_PROBLEM TO SOLVE_.
Report each line of the data below in which "that" appears.

------

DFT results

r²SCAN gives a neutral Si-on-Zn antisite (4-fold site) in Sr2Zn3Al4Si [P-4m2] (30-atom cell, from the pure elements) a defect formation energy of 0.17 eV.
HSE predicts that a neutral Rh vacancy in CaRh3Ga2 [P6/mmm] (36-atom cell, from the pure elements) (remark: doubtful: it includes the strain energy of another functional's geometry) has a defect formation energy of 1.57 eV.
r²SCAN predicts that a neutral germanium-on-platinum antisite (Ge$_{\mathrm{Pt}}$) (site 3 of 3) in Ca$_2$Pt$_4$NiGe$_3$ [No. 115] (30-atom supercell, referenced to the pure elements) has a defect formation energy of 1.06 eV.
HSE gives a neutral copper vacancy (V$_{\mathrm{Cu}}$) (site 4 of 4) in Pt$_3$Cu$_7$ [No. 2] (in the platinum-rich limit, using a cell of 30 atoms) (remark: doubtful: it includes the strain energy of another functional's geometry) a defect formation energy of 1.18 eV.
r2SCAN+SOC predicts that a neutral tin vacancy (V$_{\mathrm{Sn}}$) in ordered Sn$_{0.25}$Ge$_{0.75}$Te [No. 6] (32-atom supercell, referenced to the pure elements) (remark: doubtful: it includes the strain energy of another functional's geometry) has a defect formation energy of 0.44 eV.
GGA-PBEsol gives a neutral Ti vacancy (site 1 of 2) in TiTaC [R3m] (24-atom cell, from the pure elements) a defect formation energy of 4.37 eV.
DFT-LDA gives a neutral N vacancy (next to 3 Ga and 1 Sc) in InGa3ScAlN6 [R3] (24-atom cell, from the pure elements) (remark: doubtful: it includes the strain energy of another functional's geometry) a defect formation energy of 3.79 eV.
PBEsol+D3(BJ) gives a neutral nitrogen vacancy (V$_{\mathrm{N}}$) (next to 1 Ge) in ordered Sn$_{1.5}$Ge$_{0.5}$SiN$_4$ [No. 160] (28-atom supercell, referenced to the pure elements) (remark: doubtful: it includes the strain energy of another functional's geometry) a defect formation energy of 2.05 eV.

------

_OUTPUT OF THE TASK_.
HSE predicts that a neutral Rh vacancy in CaRh3Ga2 [P6/mmm] (36-atom cell, from the pure elements) (remark: doubtful: it includes the strain energy of another functional's geometry) has a defect formation energy of 1.57 eV.
r²SCAN predicts that a neutral germanium-on-platinum antisite (Ge$_{\mathrm{Pt}}$) (site 3 of 3) in Ca$_2$Pt$_4$NiGe$_3$ [No. 115] (30-atom supercell, referenced to the pure elements) has a defect formation energy of 1.06 eV.
r2SCAN+SOC predicts that a neutral tin vacancy (V$_{\mathrm{Sn}}$) in ordered Sn$_{0.25}$Ge$_{0.75}$Te [No. 6] (32-atom supercell, referenced to the pure elements) (remark: doubtful: it includes the strain energy of another functional's geometry) has a defect formation energy of 0.44 eV.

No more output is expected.